-- Problem requirements --
The line containing "energy 12.7 eV" marks where to begin; quote it and every line after it through the end of the data, exactly as written.

-- Raw data --
::::::::::

DFT results

* lanthanum yttrium oxide (space group Ibca), neutral Y vacancy, 8e (0, 0.25, 0.28), Y-rich environment: DFT-r2SCAN defect formation energy 12.7 eV
* Ba<sub>2</sub>CrO<sub>4</sub> (space group Pnma), neutral O vacancy, 8d (0.19, 0.0, 0.65), O-rich chemical potentials: r2SCAN+U defect formation energy 5.2 eV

::::::::::

-- Result of this task --
* lanthanum yttrium oxide (space group Ibca), neutral Y vacancy, 8e (0, 0.25, 0.28), Y-rich environment: DFT-r2SCAN defect formation energy 12.7 eV
* Ba<sub>2</sub>CrO<sub>4</sub> (space group Pnma), neutral O vacancy, 8d (0.19, 0.0, 0.65), O-rich chemical potentials: r2SCAN+U defect formation energy 5.2 eV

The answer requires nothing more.